Your objective: From the entries below, please gather each line containing the string "energy".

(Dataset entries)
· · · · ·

{"compound": "Zr3S2Se4", "space_group": "P3m1, trigonal", "method": "rVV10", "remark": "without LO-TO splitting", "highest-frequency Γ mode without LO–TO splitting [cm-1]": 304}
{"compound": "TaW2Mo5", "space_group": "I4/mmm, tetragonal", "method": "PET-OMAD-S (machine-learned potential)", "mean atomic volume [Å³ per atom]": 15.7}
{"compound": "Sc4Fe3Ru", "space_group": "Im-3m, cubic", "method": "r²SCAN", "remark": "doubtful", "maximum zone-centre vibrational frequency of the computational cell [cm-1]": 253.8, "E_mix (ref. ScFe and ScRu, both Pm-3m) [meV atom⁻¹]": 3.443}
{"compound": "SrAlGaB2O7", "space_group": "R3, rhombohedral", "system": "+1.5% isotropic strain within the (0001) plane", "method": "GGA-PBEsol", "calculated VBM–CBM gap [eV]": 4.27}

First-principles data

PET-OMat-S+D3(BJ) (machine-learned potential) predicts that Ga4TeSe3 in No. 156 has an E_form of -0.5 eV atom⁻¹.
PW91 gives GaLuO3 in No. 148 (remark: doubtful: it includes the strain energy of another functional's geometry) an E_form of -2.6 eV atom⁻¹.
PBE predicts that a 2D sheet of SnO (tin(II) oxide) has an E_form of -1.2 eV atom⁻¹.
LDA gives BaAgTeF in P4/nmm an E_form of -2.1 eV atom⁻¹.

| Compound | Symmetry | Case | Theory | Ionization energy [eV] |
|---|---|---|---|---|
| magnesium metasilicate (001) | C2/m | 11.0 Å thick layer | GGA-PBEsol | 6.13 |
| aluminum phosphide | - | thin (110)-oriented layer, slab thickness of about 12 Å | HSE06@PBE | 6.21 |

· · · · ·

Reply:
PW91 gives GaLuO3 in No. 148 (remark: doubtful: it includes the strain energy of another functional's geometry) an E_form of -2.6 eV atom⁻¹.
| Compound | Symmetry | Case | Theory | Ionization energy [eV] |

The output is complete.